What this task involves. Would you return, word for word, the lines of the data below from the line with "14. amorphous In-Ga-Zn-O" through the line with "15. amorphous indium", and no others?
##############################
5. amorphous In-Ga-Zn-O (In:Ga:Zn = 1:1:2), In atom (neighbours O at 2.01, 2.11, 2.20, 2.25 and 2.26 Å; nearest metal Zn at 2.96 Å; 2.32 Å from the defect) at an O vacancy (charge +1; the missing O was bonded to 1 In, 1 Ga and 2 Zn; nearest metals Zn at 1.7 Å, Zn at 2.0 Å, In at 2.3 Å, Ga at 2.9 Å and Ga at 3.7 Å): LAK on r²SCAN geometries (remark: not checked against measurements; a learned potential made the glass; the isotropic part lacks core polarization; this form is never the stable one in HSE06) isotropic ¹¹⁵In hyperfine coupling 24.0 MHz, principal ¹¹⁵In hyperfine value (smallest in size) 6.0 MHz, principal ¹¹⁵In hyperfine value (middle in size) 12.0 MHz, principal ¹¹⁵In hyperfine value (largest in size) 55.0 MHz
6. amorphous In-Ga-Zn oxide (In:Ga:Zn = 2:1:1), In atom (neighbours O at 2.13, 2.15, 2.21, 2.23, 2.27 and 2.37 Å; nearest metal Zn at 3.08 Å; 4.11 Å from the defect) at an O vacancy (charge +1; the missing O was bonded to 1 In, 1 Ga and 1 Zn; nearest metals Ga at 1.7 Å, In at 1.9 Å, Zn at 2.0 Å, Ga at 3.2 Å and Zn at 3.5 Å): r2SCAN (remark: not checked against measurements; a learned potential made the glass; this method's Ga and In couplings were 30 to 70% too small in two measured radicals; the isotropic part lacks core polarization; this form is never the stable one in HSE06) isotropic ¹¹⁵In hyperfine coupling 52.8 MHz, principal ¹¹⁵In hyperfine value (smallest in size) 51.9 MHz, principal ¹¹⁵In hyperfine value (middle in size) 52.1 MHz, principal ¹¹⁵In hyperfine value (largest in size) 54.6 MHz
7. amorphous indium zinc oxide with an atomic In:Zn ratio of 1:3, In atom (neighbours O at 2.07, 2.10, 2.13, 2.19 and 2.27 Å; nearest metal Zn at 2.98 Å; 4.03 Å from the defect) at an O vacancy (charge +1; the missing O was bonded to 2 In and 2 Zn; nearest metals Zn at 1.8 Å, In at 2.1 Å, Zn at 2.2 Å, In at 2.9 Å and Zn at 3.0 Å): r2SCAN (remark: not checked against measurements; a learned potential made the glass; it may ionize in a larger cell; this method's Ga and In couplings were 30 to 70% too small in two measured radicals; the isotropic part lacks core polarization; this form is never the stable one in HSE06) isotropic ¹¹⁵In hyperfine coupling 53.6 MHz, principal ¹¹⁵In hyperfine value (smallest in size) 51.9 MHz, principal ¹¹⁵In hyperfine value (middle in size) 52.4 MHz, principal ¹¹⁵In hyperfine value (largest in size) 56.5 MHz
8. amorphous In-Ga-Zn-O (In:Ga:Zn = 3:2:1), In atom (neighbours O at 2.05, 2.07, 2.11, 2.18, 2.58 and 2.58 Å; nearest metal In at 3.32 Å; 3.31 Å from the defect) at interstitial H (charge 0; as H on metal; nearest metals Zn at 1.7 Å, Zn at 2.3 Å, Ga at 2.9 Å, Ga at 3.2 Å and Ga at 3.3 Å): LAK on r²SCAN geometries (remark: a learned potential made the glass; the structure isn't a minimum in HSE06; the isotropic part lacks core polarization; this form is never the stable one in HSE06) isotropic ¹¹⁵In hyperfine coupling -24.7 MHz, principal ¹¹⁵In hyperfine value (smallest in size) -24.0 MHz, principal ¹¹⁵In hyperfine value (middle in size) -24.3 MHz, principal ¹¹⁵In hyperfine value (largest in size) -25.8 MHz
9. amorphous In2O3, In atom (neighbours O at 2.11, 2.13, 2.14, 2.14 and 2.25 Å; nearest metal In at 3.18 Å; 2.17 Å from the defect) at an O vacancy (charge +1; the missing O was bonded to 4 In; nearest metals In at 1.9 Å, In at 2.2 Å, In at 2.2 Å, In at 2.7 Å and In at 4.0 Å): HSE06 on r²SCAN geometries (remark: not checked against measurements; a learned potential made the glass; it may ionize in a larger cell; this method's Ga and In couplings were 30 to 70% too small in two measured radicals; the isotropic part lacks core polarization; this form is never the stable one in HSE06) isotropic ¹¹⁵In hyperfine coupling 191 MHz, principal ¹¹⁵In hyperfine value (smallest in size) 180 MHz, principal ¹¹⁵In hyperfine value (middle in size) 182 MHz, principal ¹¹⁵In hyperfine value (largest in size) 210 MHz
10. amorphous In-Ga-Zn-O (In:Ga:Zn = 4:2:3), In atom (neighbours O at 2.12, 2.19, 2.19, 2.23, 2.24 and 2.47 Å; nearest metal Zn at 3.09 Å; 4.97 Å from the defect) at an O vacancy (charge +1; the missing O was bonded to 3 In and 1 Zn; nearest metals Zn at 2.0 Å, In at 2.1 Å, In at 2.6 Å, In at 3.1 Å and Zn at 3.6 Å): LAK on r²SCAN geometries (remark: not checked against measurements; a learned potential made the glass; it may ionize in a larger cell; the isotropic part lacks core polarization; this form is never the stable one in HSE06) isotropic ¹¹⁵In hyperfine coupling 189 MHz, principal ¹¹⁵In hyperfine value (smallest in size) 184 MHz, principal ¹¹⁵In hyperfine value (middle in size) 185 MHz, principal ¹¹⁵In hyperfine value (largest in size) 199 MHz
11. amorphous In-Ga-Zn-O (In:Ga:Zn = 5:1:3), In atom (neighbours O at 2.09, 2.12, 2.14, 2.17 and 2.29 Å; nearest metal In at 3.03 Å; 2.27 Å from the defect) at an O vacancy (charge +1; the missing O was bonded to 4 In; nearest metals In at 2.0 Å, In at 2.0 Å, In at 2.3 Å, In at 3.6 Å and In at 3.7 Å): HSE06 on r²SCAN geometries (remark: not checked against measurements; a learned potential made the glass; it may ionize in a larger cell; this method's Ga and In couplings were 30 to 70% too small in two measured radicals; the isotropic part lacks core polarization; this form is never the stable one in HSE06) isotropic ¹¹⁵In hyperfine coupling 383 MHz, principal ¹¹⁵In hyperfine value (smallest in size) 356 MHz, principal ¹¹⁵In hyperfine value (middle in size) 360 MHz, principal ¹¹⁵In hyperfine value (largest in size) 433 MHz
12. amorphous In-Ga-Zn-O (In:Ga:Zn = 2:3:1), In atom (neighbours O at 2.16, 2.18, 2.20, 2.24, 2.30 and 2.32 Å; nearest metal Ga at 3.12 Å; 2.5 Å from the defect) at an O vacancy (charge +1; the missing O was bonded to 3 In; nearest metals In at 2.0 Å, In at 2.1 Å, In at 2.5 Å, Zn at 3.4 Å and Ga at 3.5 Å): LAK on r²SCAN geometries (remark: not checked against measurements; a learned potential made the glass; the isotropic part lacks core polarization; this form is never the stable one in HSE06) isotropic ¹¹⁵In hyperfine coupling 68.0 MHz, principal ¹¹⁵In hyperfine value (smallest in size) 65.0 MHz, principal ¹¹⁵In hyperfine value (middle in size) 66.0 MHz, principal ¹¹⁵In hyperfine value (largest in size) 74.0 MHz
13. amorphous indium zinc oxide with an atomic In:Zn ratio of 1:2, In atom (neighbours O at 2.06, 2.07, 2.08 and 2.09 Å; H at 1.96 Å; nearest metal Zn at 2.85 Å; 1.96 Å from the defect) at interstitial H (charge 0; as H on metal; nearest metals Zn at 1.7 Å, In at 2.0 Å, Zn at 2.3 Å, In at 2.8 Å and In at 2.9 Å): HSE06 on r²SCAN geometries (remark: a learned potential made the glass; the structure isn't a minimum in HSE06; this method's Ga and In couplings were 30 to 70% too small in two measured radicals; the isotropic part lacks core polarization; this form is never the stable one in HSE06) isotropic ¹¹⁵In hyperfine coupling -295 MHz, principal ¹¹⁵In hyperfine value (smallest in size) -258 MHz, principal ¹¹⁵In hyperfine value (middle in size) -308 MHz, principal ¹¹⁵In hyperfine value (largest in size) -321 MHz
14. amorphous In-Ga-Zn-O (In:Ga:Zn = 3:1:1), In atom (neighbours O at 2.08, 2.08, 2.11, 2.28, 2.37 and 2.60 Å; nearest metal Zn at 3.09 Å; 4.84 Å from the defect) at an O vacancy (charge +1; the missing O was bonded to 2 In and 1 Ga; nearest metals Ga at 1.8 Å, In at 2.0 Å, In at 2.9 Å, In at 3.3 Å and Zn at 3.3 Å): r2SCAN (remark: not checked against measurements; a learned potential made the glass; this method's Ga and In couplings were 30 to 70% too small in two measured radicals; the isotropic part lacks core polarization; this form is never the stable one in HSE06) isotropic ¹¹⁵In hyperfine coupling 143 MHz, principal ¹¹⁵In hyperfine value (smallest in size) 142 MHz, principal ¹¹⁵In hyperfine value (middle in size) 142 MHz, principal ¹¹⁵In hyperfine value (largest in size) 146 MHz
15. amorphous indium zinc oxide with an atomic In:Zn ratio of 1:5, metal with the most spin at an O vacancy (charge +1): HSE06 on r²SCAN geometries (remark: not checked against measurements; a learned potential made the glass; this method's Ga and In couplings were 30 to 70% too small in two measured radicals; the isotropic part lacks core polarization; such forms are almost never the stable ones; most sites may ionize in a larger cell) isotropic ¹¹⁵In hyperfine coupling (mean over 5 sites where that is In) 2414 MHz, isotropic ¹¹⁵In hyperfine coupling (lowest of 5 sites where that is In) 1142 MHz, isotropic ¹¹⁵In hyperfine coupling (highest of 5 sites where that is In) 4145 MHz, scatter (1σ) of the isotropic ¹¹⁵In hyperfine coupling (over 5 sites where that is In) 1098 MHz
16. amorphous In-Zn oxide (In:Zn = 5:1), In atom (neighbours O at 2.09, 2.11, 2.13, 2.13 and 2.16 Å; nearest metal In at 3.28 Å; 4.83 Å from the defect) at an O vacancy (charge +1; the missing O was bonded to 1 In and 2 Zn; nearest metals In at 1.7 Å, Zn at 2.1 Å, Zn at 2.7 Å, In at 3.6 Å and In at 3.6 Å): LAK on r²SCAN geometries (remark: not checked against measurements; a learned potential made the glass; the isotropic part lacks core polarization; this form is never the stable one in HSE06) isotropic ¹¹⁵In hyperfine coupling 93.0 MHz, principal ¹¹⁵In hyperfine value (smallest in size) 88.0 MHz, principal ¹¹⁵In hyperfine value (middle in size) 88.0 MHz, principal ¹¹⁵In hyperfine value (largest in size) 102 MHz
##############################
Result of this exercise.
14. amorphous In-Ga-Zn-O (In:Ga:Zn = 3:1:1), In atom (neighbours O at 2.08, 2.08, 2.11, 2.28, 2.37 and 2.60 Å; nearest metal Zn at 3.09 Å; 4.84 Å from the defect) at an O vacancy (charge +1; the missing O was bonded to 2 In and 1 Ga; nearest metals Ga at 1.8 Å, In at 2.0 Å, In at 2.9 Å, In at 3.3 Å and Zn at 3.3 Å): r2SCAN (remark: not checked against measurements; a learned potential made the glass; this method's Ga and In couplings were 30 to 70% too small in two measured radicals; the isotropic part lacks core polarization; this form is never the stable one in HSE06) isotropic ¹¹⁵In hyperfine coupling 143 MHz, principal ¹¹⁵In hyperfine value (smallest in size) 142 MHz, principal ¹¹⁵In hyperfine value (middle in size) 142 MHz, principal ¹¹⁵In hyperfine value (largest in size) 146 MHz
15. amorphous indium zinc oxide with an atomic In:Zn ratio of 1:5, metal with the most spin at an O vacancy (charge +1): HSE06 on r²SCAN geometries (remark: not checked against measurements; a learned potential made the glass; this method's Ga and In couplings were 30 to 70% too small in two measured radicals; the isotropic part lacks core polarization; such forms are almost never the stable ones; most sites may ionize in a larger cell) isotropic ¹¹⁵In hyperfine coupling (mean over 5 sites where that is In) 2414 MHz, isotropic ¹¹⁵In hyperfine coupling (lowest of 5 sites where that is In) 1142 MHz, isotropic ¹¹⁵In hyperfine coupling (highest of 5 sites where that is In) 4145 MHz, scatter (1σ) of the isotropic ¹¹⁵In hyperfine coupling (over 5 sites where that is In) 1098 MHz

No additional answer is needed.